The task
Write out, please, the lines from the beginning of the material to the line with "We ran HSE06", including both ends and nothing else.
**** Available data ****
Computed values

When V<sub>In</sub> in c-diindium trioxide (charge +1, spin 1, on the In site with 6 O at a mean 2.19 Å, about C1 symmetry, nucleus: O with 3 In at 2.17 to 2.29 Å, with the most spin) is calculated with HSE06 (remark: a lower, rearranged state exists; the state is in doubt), the isotropic part of the ¹⁷O hyperfine tensor is -24.0 MHz, the A<sub>dip</sub>(¹⁷O) (A∥ = A<sub>iso</sub> + 2A_dip) is -65.3 MHz, the ¹⁷O NQCC is -14.5 MHz, the η<sub>Q</sub> is 0.19, the Voronoi atomic spin population ρ is 0.910 electrons and the s-orbital spin population in the atom's PAW sphere is 0.013 electrons.

We ran HSE06 on the N<sub>O</sub>–N<sub>O</sub> pair in monoclinic hafnium(IV) oxide in P2<sub>1</sub>/c, no. 14 (charge -1, spin 1/2, on the O site with 4 Hf at a mean 2.20 Å and the O site with 4 Hf at a mean 2.20 Å, about Ci symmetry, nucleus: O with 3 Hf at 2.03 to 2.11 Å, 2.94 Å from the atom with the most spin, mean of 2 alike) (remark: this charge is never the stable one) and found that its isotropic part of the ¹⁷O hyperfine tensor is -2.72 MHz, its A<sub>dip</sub>(¹⁷O) (A∥ = A<sub>iso</sub> + 2A_dip) is -1.12 MHz, its ¹⁷O NQCC is -0.75 MHz, its η<sub>Q</sub> is 0.74, its Voronoi atomic spin population ρ is 0.005 electrons and its spin-up minus spin-down p occupation in the atom's PAW sphere is 0.005 electrons.

When Cu<sub>Zr</sub> in m-zirconium(IV) oxide (charge +2, spin 3/2, about C1 symmetry, nucleus: O with 2 Zr at 2.08 to 2.11 Å and 1 O at 2.28 Å, 2.73 Å from the atom with the most spin) is calculated with r2SCAN on HSE06 geometries (remark: a lower, rearranged state exists; the ground state is unsure; in a test radical the isotropic part was over 25% off the all-electron value), the isotropic part of the ¹⁷O hyperfine tensor is -28.9 MHz and the A<sub>dip</sub>(¹⁷O) (A∥ = A<sub>iso</sub> + 2A_dip) is -35.4 MHz.

When Hf<sub>Al</sub> in alpha-aluminum(III) oxide in R-3c, no. 167 (charge 0, spin 1/2, about C3 symmetry, nucleus: O with 3 Al at 1.84 to 2.00 Å and 1 Hf at 2.17 Å, 2.17 Å from the atom with the most spin, mean of 3 alike) is calculated with r2SCAN on HSE06 geometries (remark: in a test radical the isotropic part was over 25% off the all-electron value), the isotropic part of the ¹⁷O hyperfine tensor is -17.9 MHz and the A<sub>dip</sub>(¹⁷O) (A∥ = A<sub>iso</sub> + 2A_dip) is -2.63 MHz.

We ran DD-PBE0 on HSE06 geometries on the O<sub>i</sub>–O<sub>i</sub> pair in hafnium zirconate (HfZrO<sub>4</sub>) in Pc, no. 7 (polar orthorhombic phase, Hf and Zr in alternate (001) planes, charge -1, spin 1/2, about C1 symmetry, nucleus: O with 1 O at 1.43 Å, 2 Zr at 2.09 to 2.14 Å and 1 Hf at 2.69 Å, part of the defect, 3.09 Å from the atom with the most spin) (remark: this charge is never the stable one) and found that its isotropic part of the ¹⁷O hyperfine tensor is 0.09 MHz, its A<sub>dip</sub>(¹⁷O) (A∥ = A<sub>iso</sub> + 2A_dip) is -0.35 MHz, its ¹⁷O NQCC is -17.5 MHz and its Voronoi atomic spin population ρ is 0.000 electrons.

We ran DD-PBE0 on HSE06 geometries on the O<sub>i</sub>–Sn<sub>Si</sub> pair in quartz (silicon(IV) oxide) in P3<sub>2</sub>21, no. 154 (charge +2, spin 1, about C1 symmetry, nucleus: O with 2 Si at 1.61 to 1.62 Å, 2.59 Å from the atom with the most spin) and found that its isotropic part of the ¹⁷O hyperfine tensor is -0.77 MHz, its A<sub>dip</sub>(¹⁷O) (A∥ = A<sub>iso</sub> + 2A_dip) is -0.96 MHz, its ¹⁷O NQCC is -5.57 MHz and its Voronoi atomic spin population ρ is 0.006 electrons.

We ran r2SCAN on HSE06 geometries on H<sub>i</sub> in hafnium(IV) silicate (HfSiO<sub>4</sub>) in I4<sub>1</sub>/amd, no. 141 (charge 0, spin 1/2, about C2 symmetry, nucleus: O with 1 Si at 1.64 Å and 2 Hf at 2.12 to 2.29 Å, 1.92 Å from the atom with the most spin, mean of 2 alike) (remark: this charge is never the stable one; in a test radical the isotropic part was over 25% off the all-electron value) and found that its isotropic part of the ¹⁷O hyperfine tensor is -57.7 MHz and its A<sub>dip</sub>(¹⁷O) (A∥ = A<sub>iso</sub> + 2A_dip) is -20.5 MHz.

When vanadium at the Zn position in wurtzite zinc monoxide (charge +2, spin 1/2, about Cs symmetry, nucleus: O with 4 Zn at 1.95 to 1.99 Å, 3.79 Å from the atom with the most spin, mean of 2 alike) is calculated with DD-PBE0 on HSE06 geometries, the isotropic part of the ¹⁷O hyperfine tensor is -0.83 MHz, the A<sub>dip</sub>(¹⁷O) (A∥ = A<sub>iso</sub> + 2A_dip) is -0.27 MHz, the ¹⁷O NQCC is 0.36 MHz and the Voronoi atomic spin population ρ is 0.001 electrons.

We ran DD-PBE0 on HSE06 geometries on the H<sub>i</sub>–B<sub>Si</sub> pair in sinoite (disilicon dinitride oxide) (charge -1, spin 1/2, about C1 symmetry, nucleus: O with 2 Si at 1.62 Å, 2.49 Å from the atom with the most spin) (remark: this charge is never the stable one) and found that its isotropic part of the ¹⁷O hyperfine tensor is -13.7 MHz, its A<sub>dip</sub>(¹⁷O) (A∥ = A<sub>iso</sub> + 2A_dip) is -3.11 MHz, its ¹⁷O NQCC is -5.46 MHz and its Voronoi atomic spin population ρ is 0.018 electrons.

We ran DD-PBE0 on HSE06 geometries on V<sub>O</sub> in rutile (titanium(IV) oxide) (charge 0, spin 1, about C1 symmetry, nucleus: O with 3 Ti at 1.88 to 1.98 Å, 5.8 Å from the atom with the most spin) and found that its isotropic part of the ¹⁷O hyperfine tensor is 3.06 MHz, its A<sub>dip</sub>(¹⁷O) (A∥ = A<sub>iso</sub> + 2A_dip) is -1.53 MHz and its Voronoi atomic spin population ρ is 0.016 electrons.

We ran DD-PBE0 on HSE06 geometries on Fe on Ga's site in InGaZnO4 in P2/m (Ga and Zn ordered in rows, charge 0, spin 5/2, about Cs symmetry, nucleus: O with 1 Fe at 1.97 Å and 3 In at 2.20 to 2.23 Å, 1.97 Å from the atom with the most spin) and found that its isotropic part of the ¹⁷O hyperfine tensor is -12.7 MHz, its A<sub>dip</sub>(¹⁷O) (A∥ = A<sub>iso</sub> + 2A_dip) is -2.28 MHz, its ¹⁷O NQCC is -0.55 MHz and its Voronoi atomic spin population ρ is 0.125 electrons.

We ran DD-PBE0 on HSE06 geometries on V<sub>Y</sub> in cubic yttrium sesquioxide in Ia-3, no. 206 (charge 0, spin 1/2, on the Y site with 6 O at a mean 2.28 Å, about C2 symmetry, nucleus: O with 4 Y at 2.29 to 2.31 Å, 2.87 Å from the atom with the most spin, mean of 2 alike) and found that its isotropic part of the ¹⁷O hyperfine tensor is -3.26 MHz, its A<sub>dip</sub>(¹⁷O) (A∥ = A<sub>iso</sub> + 2A_dip) is -2.99 MHz, its ¹⁷O NQCC is 0.92 MHz and its Voronoi atomic spin population ρ is 0.016 electrons.

We ran DD-PBE0 on HSE06 geometries on the O<sub>i</sub>–C<sub>N</sub> pair in β-trisilicon tetranitride (charge 0, spin 1/2, on the N site with 3 Si at a mean 1.74 Å, about Cs symmetry, nucleus: O with 1 C at 1.37 Å, part of the defect and with the most spin) and found that its isotropic part of the ¹⁷O hyperfine tensor is -42.2 MHz, its A<sub>dip</sub>(¹⁷O) (A∥ = A<sub>iso</sub> + 2A_dip) is -109 MHz, its ¹⁷O NQCC is 13.1 MHz and its Voronoi atomic spin population ρ is 0.673 electrons.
****
Reply to the exercise
Computed values

When V<sub>In</sub> in c-diindium trioxide (charge +1, spin 1, on the In site with 6 O at a mean 2.19 Å, about C1 symmetry, nucleus: O with 3 In at 2.17 to 2.29 Å, with the most spin) is calculated with HSE06 (remark: a lower, rearranged state exists; the state is in doubt), the isotropic part of the ¹⁷O hyperfine tensor is -24.0 MHz, the A<sub>dip</sub>(¹⁷O) (A∥ = A<sub>iso</sub> + 2A_dip) is -65.3 MHz, the ¹⁷O NQCC is -14.5 MHz, the η<sub>Q</sub> is 0.19, the Voronoi atomic spin population ρ is 0.910 electrons and the s-orbital spin population in the atom's PAW sphere is 0.013 electrons.

We ran HSE06 on the N<sub>O</sub>–N<sub>O</sub> pair in monoclinic hafnium(IV) oxide in P2<sub>1</sub>/c, no. 14 (charge -1, spin 1/2, on the O site with 4 Hf at a mean 2.20 Å and the O site with 4 Hf at a mean 2.20 Å, about Ci symmetry, nucleus: O with 3 Hf at 2.03 to 2.11 Å, 2.94 Å from the atom with the most spin, mean of 2 alike) (remark: this charge is never the stable one) and found that its isotropic part of the ¹⁷O hyperfine tensor is -2.72 MHz, its A<sub>dip</sub>(¹⁷O) (A∥ = A<sub>iso</sub> + 2A_dip) is -1.12 MHz, its ¹⁷O NQCC is -0.75 MHz, its η<sub>Q</sub> is 0.74, its Voronoi atomic spin population ρ is 0.005 electrons and its spin-up minus spin-down p occupation in the atom's PAW sphere is 0.005 electrons.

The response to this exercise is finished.